▶ What to work on:
Note how many lines of the material that follows include the string "with", and state only that number.

▶ Dataset section:
++++

Computed values

Calculations on InSn4Bi (310) (C2/m, #12) with RPBE (remark: perhaps lowered by a distortion) yield a surface formation energy of 0.2 J/m².

Calculations on Sc6NpO12 (R-3) with DFT-r2SCAN yield a V/N of 12 Å3/atom.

++++

▶ Solution for this problem:
2